[Exercise brief]:
The answer is every line in the data below that contains the word "slab".
[Opening Records for this exercise section]
Relaxed structures: amorphous SiO2/HfO2 with an oxide layer of 75% Lu and 25% Ce

Each slab has the added oxide between SiO2 below and HfO2 above. Learned potentials melted, quenched and relaxed it. DFT then relaxed only its middle, for up to 12 steps.

A slab (Ce2Hf24Lu6O109Si24), relaxed in r2SCAN:
165
Lattice="10.5 0 0 0 10.5 0 0 0 29" pbc="T T F"
O 5.003 0.852 5.249
O 7.592 0.254 5.259
O 8.409 8.034 5.264
O 2.281 0.068 5.535
O 10.147 10.115 5.485
O 7.334 5.437 5.636
O 4.732 4.597 5.699
O 6.743 2.852 5.804
Si 8.635 9.6 5.786
Si 6.46 1.243 5.919
Si 3.574 0.929 6.047
O 3.147 2.494 6.002
O 2.041 4.934 5.972
O 9.927 5.965 6.069
Si 8.407 6.592 6.095
Si 6.264 4.363 6.254
Si 3.355 4.049 6.387
Si 0.918 10.482 6.433
Si 0.693 5.272 6.84
O 0.814 1.424 7.156
O 8.428 9.501 7.396
O 3.861 0.274 7.523
O 6.341 0.931 7.512
O 0.218 3.897 7.505
O 7.872 6.981 7.587
O 0.94 9.397 7.637
O 5.873 8.886 7.703
O 6.105 4.55 7.886
O 3.555 4.084 8.013
O 1.153 6.205 8.068
Si 7.405 8.448 8.091
Si 0.314 2.493 8.246
Si 5.293 10.36 8.164
O 9.287 2.164 8.639
Si 4.897 4.13 8.926
Si 0.749 9.451 9.28
Si 1.172 6.611 9.603
O 7.531 8.412 9.709
O 10.002 10.359 9.736
O 5.331 10.48 9.735
O 0.848 2.17 9.76
O 0.328 7.968 9.763
O 5.219 2.886 9.904
O 2.709 6.992 9.947
Si 9.813 1.44 10.014
O 4.713 5.311 10.025
O 2.046 9.952 10.16
O 0.593 5.457 10.558
O 5.141 7.772 10.624
Si 4.049 6.587 10.708
Si 6.691 8.025 11.026
Si 5.46 0.081 11.299
O 9.093 1.674 11.395
Si 5.709 3.065 11.479
O 6.981 4.077 11.492
Si 2.424 10.114 11.746
O 6.156 1.467 11.809
O 7.284 6.768 11.82
O 6.544 9.464 11.894
O 4.024 10.421 11.959
Si 0.36 5.146 12.146
O 3.667 6.398 12.296
O 9.252 5.114 12.435
Si 7.633 5.26 12.428
O 2.168 8.671 12.43
O 1.749 0.871 12.499
O 4.564 3.449 12.519
O 1.03 3.736 12.54
O 1.059 6.373 12.964
Si 2.428 7.225 13.096
Ce 10.294 1.878 13.256
Lu 7.359 0.524 13.647
Lu 2.848 2.701 13.565
O 6.928 5.126 13.867
O 9.385 10.488 13.925
O 8.487 2.544 14.042
Lu 4.775 5.601 14.547
O 3.062 7.308 14.556
O 6.236 1.8 14.798
O 2.842 4.451 14.754
O 0.996 2.497 15.038
O 7.262 9.555 15.167
O 3.325 1.456 15.322
O 1.028 9.606 15.469
O 5.744 7.045 15.629
O 9.483 7.504 15.644
Ce 7.683 3.723 15.664
Hf 9.332 9.541 15.76
O 5.359 3.963 15.895
O 9.943 4.719 15.98
Hf 5.017 1.775 16.287
Hf 1.68 4.321 16.325
Hf 1.392 0.912 16.383
Lu 2.303 8.181 16.351
Si 9.997 6.273 16.512
O 1.148 6.353 16.613
Hf 6.194 8.582 16.68
O 9.993 0.641 16.821
O 5.215 10.41 16.951
O 3.356 5.116 17.348
O 7.263 5.153 17.33
O 7.011 2.449 17.439
O 4.072 8.216 17.47
O 8.173 9.157 17.501
O 1.728 2.642 17.578
O 2.354 10.184 17.807
Hf 5.289 4.475 17.897
O 9.422 6.335 18.046
O 4.385 2.608 18.133
O 5.505 6.273 18.84
Hf 4.439 9.93 18.823
O 6.109 8.717 18.88
Lu 3.356 6.509 19.076
O 1.226 7.618 19.077
O 1.342 4.651 19.218
Hf 7.495 5.934 19.234
Hf 2.73 2.928 19.331
Hf 7.205 2.25 19.438
Hf 7.767 9.612 19.412
O 6.092 0.647 19.526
[Closing Records for this exercise section]
[Exercise answer]:
Each slab has the added oxide between SiO2 below and HfO2 above. Learned potentials melted, quenched and relaxed it. DFT then relaxed only its middle, for up to 12 steps.
A slab (Ce2Hf24Lu6O109Si24), relaxed in r2SCAN:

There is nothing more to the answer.